## Instructions to follow
Of the material below, only the lines from the line containing "Zr in place" down to the line containing "Al_Hf at the" belong in the answer, written out exactly.
+--
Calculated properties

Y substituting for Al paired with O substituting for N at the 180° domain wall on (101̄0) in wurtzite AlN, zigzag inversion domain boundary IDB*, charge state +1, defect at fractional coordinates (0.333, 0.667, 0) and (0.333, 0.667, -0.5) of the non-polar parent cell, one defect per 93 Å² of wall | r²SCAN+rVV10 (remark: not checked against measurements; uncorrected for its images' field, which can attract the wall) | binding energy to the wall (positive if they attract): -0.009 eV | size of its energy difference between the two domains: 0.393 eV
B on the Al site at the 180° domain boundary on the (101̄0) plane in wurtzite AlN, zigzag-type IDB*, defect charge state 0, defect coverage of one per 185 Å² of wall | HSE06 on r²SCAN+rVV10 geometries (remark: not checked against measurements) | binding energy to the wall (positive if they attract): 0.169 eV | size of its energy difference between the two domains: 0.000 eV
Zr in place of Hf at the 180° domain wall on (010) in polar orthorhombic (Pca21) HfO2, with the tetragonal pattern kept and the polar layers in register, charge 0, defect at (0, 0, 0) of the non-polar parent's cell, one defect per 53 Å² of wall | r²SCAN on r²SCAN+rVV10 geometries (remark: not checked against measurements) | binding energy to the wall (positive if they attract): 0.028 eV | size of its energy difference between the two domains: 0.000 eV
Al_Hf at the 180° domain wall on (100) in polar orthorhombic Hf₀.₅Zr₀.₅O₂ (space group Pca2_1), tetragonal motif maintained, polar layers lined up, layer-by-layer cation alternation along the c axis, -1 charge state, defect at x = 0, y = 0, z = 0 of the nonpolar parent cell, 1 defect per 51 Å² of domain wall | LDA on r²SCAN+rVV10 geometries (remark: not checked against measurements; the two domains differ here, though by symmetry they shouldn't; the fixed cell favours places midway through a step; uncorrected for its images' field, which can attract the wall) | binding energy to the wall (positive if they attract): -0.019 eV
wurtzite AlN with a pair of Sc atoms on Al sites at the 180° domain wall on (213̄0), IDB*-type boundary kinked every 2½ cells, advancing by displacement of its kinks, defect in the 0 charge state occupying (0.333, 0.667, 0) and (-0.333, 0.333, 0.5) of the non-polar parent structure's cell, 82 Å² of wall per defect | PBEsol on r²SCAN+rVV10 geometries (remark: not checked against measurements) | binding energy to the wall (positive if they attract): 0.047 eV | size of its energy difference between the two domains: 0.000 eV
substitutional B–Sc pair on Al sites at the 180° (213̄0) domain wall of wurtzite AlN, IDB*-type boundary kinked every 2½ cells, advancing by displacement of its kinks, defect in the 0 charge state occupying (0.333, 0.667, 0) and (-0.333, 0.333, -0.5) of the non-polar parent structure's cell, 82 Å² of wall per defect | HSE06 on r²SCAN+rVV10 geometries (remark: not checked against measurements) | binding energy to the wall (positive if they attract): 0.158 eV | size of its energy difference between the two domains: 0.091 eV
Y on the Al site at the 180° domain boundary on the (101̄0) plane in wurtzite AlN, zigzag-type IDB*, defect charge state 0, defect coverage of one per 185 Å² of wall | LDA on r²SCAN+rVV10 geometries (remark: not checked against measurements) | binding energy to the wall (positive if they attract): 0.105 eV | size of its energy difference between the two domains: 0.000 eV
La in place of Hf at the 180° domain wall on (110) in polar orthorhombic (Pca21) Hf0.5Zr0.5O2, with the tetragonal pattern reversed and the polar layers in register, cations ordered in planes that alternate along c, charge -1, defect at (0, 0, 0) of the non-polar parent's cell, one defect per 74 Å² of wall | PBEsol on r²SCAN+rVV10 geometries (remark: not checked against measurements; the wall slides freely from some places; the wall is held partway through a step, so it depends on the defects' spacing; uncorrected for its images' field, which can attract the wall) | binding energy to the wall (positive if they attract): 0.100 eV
+--
## Response area
Zr in place of Hf at the 180° domain wall on (010) in polar orthorhombic (Pca21) HfO2, with the tetragonal pattern kept and the polar layers in register, charge 0, defect at (0, 0, 0) of the non-polar parent's cell, one defect per 53 Å² of wall | r²SCAN on r²SCAN+rVV10 geometries (remark: not checked against measurements) | binding energy to the wall (positive if they attract): 0.028 eV | size of its energy difference between the two domains: 0.000 eV
Al_Hf at the 180° domain wall on (100) in polar orthorhombic Hf₀.₅Zr₀.₅O₂ (space group Pca2_1), tetragonal motif maintained, polar layers lined up, layer-by-layer cation alternation along the c axis, -1 charge state, defect at x = 0, y = 0, z = 0 of the nonpolar parent cell, 1 defect per 51 Å² of domain wall | LDA on r²SCAN+rVV10 geometries (remark: not checked against measurements; the two domains differ here, though by symmetry they shouldn't; the fixed cell favours places midway through a step; uncorrected for its images' field, which can attract the wall) | binding energy to the wall (positive if they attract): -0.019 eV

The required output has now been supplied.